From the line with "Pd9Sn2Te [P4/mmm]; r²SCAN;" through the line with "Ba3Ni3Ga8 [Immm]; r²SCAN;", repeat the entries verbatim, both end lines included, and add nothing.

> [Supplied records]
▼

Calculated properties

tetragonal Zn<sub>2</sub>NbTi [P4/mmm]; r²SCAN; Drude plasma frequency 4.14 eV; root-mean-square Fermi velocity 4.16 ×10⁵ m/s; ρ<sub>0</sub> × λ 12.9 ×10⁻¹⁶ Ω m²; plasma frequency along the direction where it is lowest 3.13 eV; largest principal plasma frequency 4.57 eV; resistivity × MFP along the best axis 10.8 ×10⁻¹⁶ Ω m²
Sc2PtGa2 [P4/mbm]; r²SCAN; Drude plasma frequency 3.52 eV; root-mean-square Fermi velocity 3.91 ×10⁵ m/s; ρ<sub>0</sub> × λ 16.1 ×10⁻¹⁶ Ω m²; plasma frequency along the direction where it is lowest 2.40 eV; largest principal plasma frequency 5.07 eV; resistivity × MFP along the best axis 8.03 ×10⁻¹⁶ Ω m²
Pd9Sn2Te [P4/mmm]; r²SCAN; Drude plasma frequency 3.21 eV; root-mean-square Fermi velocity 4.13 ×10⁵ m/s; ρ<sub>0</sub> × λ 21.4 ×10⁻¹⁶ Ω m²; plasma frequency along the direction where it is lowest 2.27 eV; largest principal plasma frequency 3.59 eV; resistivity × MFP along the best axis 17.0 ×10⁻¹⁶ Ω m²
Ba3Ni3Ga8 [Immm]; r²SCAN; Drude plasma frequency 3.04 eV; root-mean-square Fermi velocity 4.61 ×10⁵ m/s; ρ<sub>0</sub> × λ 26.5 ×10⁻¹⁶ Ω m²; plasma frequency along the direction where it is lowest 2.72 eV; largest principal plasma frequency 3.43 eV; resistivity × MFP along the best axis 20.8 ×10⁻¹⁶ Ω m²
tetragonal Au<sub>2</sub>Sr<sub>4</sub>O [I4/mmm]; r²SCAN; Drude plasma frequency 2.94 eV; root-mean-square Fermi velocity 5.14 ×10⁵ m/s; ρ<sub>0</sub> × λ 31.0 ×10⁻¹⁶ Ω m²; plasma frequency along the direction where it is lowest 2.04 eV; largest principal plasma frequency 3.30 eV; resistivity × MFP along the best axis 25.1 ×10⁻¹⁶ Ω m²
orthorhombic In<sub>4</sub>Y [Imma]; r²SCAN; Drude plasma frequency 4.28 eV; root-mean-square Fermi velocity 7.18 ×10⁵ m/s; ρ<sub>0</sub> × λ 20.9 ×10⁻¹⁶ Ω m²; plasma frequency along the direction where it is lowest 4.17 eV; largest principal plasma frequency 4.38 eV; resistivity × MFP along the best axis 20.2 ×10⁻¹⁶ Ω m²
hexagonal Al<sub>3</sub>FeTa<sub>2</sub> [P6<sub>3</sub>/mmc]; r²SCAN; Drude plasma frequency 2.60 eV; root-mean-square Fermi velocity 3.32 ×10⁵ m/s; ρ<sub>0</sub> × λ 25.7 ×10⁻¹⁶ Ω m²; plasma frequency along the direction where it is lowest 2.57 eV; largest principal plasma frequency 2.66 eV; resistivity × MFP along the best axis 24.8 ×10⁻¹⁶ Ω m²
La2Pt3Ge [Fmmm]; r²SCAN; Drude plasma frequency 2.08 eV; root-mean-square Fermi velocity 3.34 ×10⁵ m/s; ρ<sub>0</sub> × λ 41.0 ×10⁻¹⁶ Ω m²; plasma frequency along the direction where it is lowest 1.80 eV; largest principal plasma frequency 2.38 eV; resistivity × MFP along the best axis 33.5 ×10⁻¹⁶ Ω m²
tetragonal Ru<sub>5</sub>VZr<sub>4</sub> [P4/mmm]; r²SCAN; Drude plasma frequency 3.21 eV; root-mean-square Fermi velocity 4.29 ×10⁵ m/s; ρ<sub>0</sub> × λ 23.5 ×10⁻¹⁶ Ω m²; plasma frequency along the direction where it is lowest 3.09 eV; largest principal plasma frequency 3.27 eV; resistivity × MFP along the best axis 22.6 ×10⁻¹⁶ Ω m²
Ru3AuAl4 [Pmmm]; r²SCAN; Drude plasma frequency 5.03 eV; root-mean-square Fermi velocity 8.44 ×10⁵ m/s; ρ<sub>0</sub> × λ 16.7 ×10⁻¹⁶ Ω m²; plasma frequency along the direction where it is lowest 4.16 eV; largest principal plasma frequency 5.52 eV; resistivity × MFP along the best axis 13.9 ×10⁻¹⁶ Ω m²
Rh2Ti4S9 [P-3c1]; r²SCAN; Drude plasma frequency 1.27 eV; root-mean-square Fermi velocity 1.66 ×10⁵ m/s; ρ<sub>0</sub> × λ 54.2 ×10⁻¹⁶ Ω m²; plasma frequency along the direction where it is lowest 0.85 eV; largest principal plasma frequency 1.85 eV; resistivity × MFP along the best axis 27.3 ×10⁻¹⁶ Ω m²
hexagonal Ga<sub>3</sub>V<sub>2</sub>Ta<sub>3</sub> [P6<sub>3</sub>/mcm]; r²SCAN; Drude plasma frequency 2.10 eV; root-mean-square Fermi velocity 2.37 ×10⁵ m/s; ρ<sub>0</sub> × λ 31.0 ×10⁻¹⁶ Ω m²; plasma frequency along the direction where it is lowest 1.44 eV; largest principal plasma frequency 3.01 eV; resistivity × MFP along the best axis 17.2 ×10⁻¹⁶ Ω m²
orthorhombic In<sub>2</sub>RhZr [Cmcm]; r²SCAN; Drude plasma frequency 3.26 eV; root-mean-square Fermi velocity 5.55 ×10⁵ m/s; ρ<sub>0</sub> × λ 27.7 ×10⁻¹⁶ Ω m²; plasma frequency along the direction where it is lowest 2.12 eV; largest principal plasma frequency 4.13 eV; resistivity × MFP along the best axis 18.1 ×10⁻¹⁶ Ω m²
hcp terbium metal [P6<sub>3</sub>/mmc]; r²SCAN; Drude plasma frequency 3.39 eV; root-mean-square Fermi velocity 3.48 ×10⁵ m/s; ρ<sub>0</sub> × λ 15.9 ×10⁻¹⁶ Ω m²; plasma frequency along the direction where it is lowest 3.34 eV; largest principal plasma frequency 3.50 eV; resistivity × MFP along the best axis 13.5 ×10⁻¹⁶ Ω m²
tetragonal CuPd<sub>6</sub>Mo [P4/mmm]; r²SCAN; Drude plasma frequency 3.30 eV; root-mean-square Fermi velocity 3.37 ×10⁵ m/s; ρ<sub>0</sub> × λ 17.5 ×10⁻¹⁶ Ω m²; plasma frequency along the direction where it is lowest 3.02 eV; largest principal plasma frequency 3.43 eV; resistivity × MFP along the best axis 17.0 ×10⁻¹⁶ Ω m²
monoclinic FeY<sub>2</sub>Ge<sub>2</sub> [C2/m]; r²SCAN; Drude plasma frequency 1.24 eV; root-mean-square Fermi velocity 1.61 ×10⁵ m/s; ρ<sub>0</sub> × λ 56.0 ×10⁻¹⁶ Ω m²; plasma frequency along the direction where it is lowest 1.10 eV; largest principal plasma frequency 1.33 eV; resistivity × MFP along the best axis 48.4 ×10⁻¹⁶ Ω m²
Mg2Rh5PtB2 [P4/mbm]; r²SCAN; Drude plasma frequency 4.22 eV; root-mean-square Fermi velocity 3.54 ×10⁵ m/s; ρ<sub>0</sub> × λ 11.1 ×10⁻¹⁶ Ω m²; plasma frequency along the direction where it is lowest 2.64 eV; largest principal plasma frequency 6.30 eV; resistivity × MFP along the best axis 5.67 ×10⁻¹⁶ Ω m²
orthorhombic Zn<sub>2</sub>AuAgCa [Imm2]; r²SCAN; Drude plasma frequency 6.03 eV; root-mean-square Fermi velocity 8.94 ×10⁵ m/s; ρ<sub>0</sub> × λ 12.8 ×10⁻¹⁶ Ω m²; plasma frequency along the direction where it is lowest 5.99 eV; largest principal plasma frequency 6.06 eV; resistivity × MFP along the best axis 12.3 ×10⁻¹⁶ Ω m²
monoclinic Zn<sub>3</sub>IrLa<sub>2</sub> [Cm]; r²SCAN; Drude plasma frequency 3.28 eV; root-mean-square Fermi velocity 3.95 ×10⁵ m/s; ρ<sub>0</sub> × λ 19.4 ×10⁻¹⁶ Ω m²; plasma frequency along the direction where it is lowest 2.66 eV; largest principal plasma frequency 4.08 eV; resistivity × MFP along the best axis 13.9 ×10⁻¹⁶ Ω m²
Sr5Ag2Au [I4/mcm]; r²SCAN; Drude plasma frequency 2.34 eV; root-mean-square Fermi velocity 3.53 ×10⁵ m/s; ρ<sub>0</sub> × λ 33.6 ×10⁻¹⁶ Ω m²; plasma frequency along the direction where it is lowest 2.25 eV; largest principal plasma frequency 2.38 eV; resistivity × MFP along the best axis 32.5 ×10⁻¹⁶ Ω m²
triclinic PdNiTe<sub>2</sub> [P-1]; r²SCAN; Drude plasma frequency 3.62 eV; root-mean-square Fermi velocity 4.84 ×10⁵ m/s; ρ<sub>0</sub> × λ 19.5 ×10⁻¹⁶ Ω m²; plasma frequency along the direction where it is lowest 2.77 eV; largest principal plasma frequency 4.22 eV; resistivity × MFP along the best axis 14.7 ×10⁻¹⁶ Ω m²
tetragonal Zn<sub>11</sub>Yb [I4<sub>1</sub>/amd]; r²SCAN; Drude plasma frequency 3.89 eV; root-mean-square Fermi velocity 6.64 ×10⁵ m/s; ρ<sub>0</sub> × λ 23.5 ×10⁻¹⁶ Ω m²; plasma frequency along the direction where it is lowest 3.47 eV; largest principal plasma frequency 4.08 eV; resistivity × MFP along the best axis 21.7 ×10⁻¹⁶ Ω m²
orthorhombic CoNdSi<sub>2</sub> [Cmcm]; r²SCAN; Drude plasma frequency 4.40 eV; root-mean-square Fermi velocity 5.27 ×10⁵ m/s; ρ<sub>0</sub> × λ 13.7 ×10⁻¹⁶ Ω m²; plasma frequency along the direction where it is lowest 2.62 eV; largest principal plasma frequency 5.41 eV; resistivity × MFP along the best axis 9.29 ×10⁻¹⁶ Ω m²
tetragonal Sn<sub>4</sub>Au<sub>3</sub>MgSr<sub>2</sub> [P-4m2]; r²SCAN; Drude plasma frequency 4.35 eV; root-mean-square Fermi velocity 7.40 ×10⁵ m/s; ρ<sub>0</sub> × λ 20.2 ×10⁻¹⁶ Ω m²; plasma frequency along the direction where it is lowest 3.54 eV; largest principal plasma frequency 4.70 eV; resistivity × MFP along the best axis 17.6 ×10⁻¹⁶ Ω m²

▲

> [Task output]
Pd9Sn2Te [P4/mmm]; r²SCAN; Drude plasma frequency 3.21 eV; root-mean-square Fermi velocity 4.13 ×10⁵ m/s; ρ<sub>0</sub> × λ 21.4 ×10⁻¹⁶ Ω m²; plasma frequency along the direction where it is lowest 2.27 eV; largest principal plasma frequency 3.59 eV; resistivity × MFP along the best axis 17.0 ×10⁻¹⁶ Ω m²
Ba3Ni3Ga8 [Immm]; r²SCAN; Drude plasma frequency 3.04 eV; root-mean-square Fermi velocity 4.61 ×10⁵ m/s; ρ<sub>0</sub> × λ 26.5 ×10⁻¹⁶ Ω m²; plasma frequency along the direction where it is lowest 2.72 eV; largest principal plasma frequency 3.43 eV; resistivity × MFP along the best axis 20.8 ×10⁻¹⁶ Ω m²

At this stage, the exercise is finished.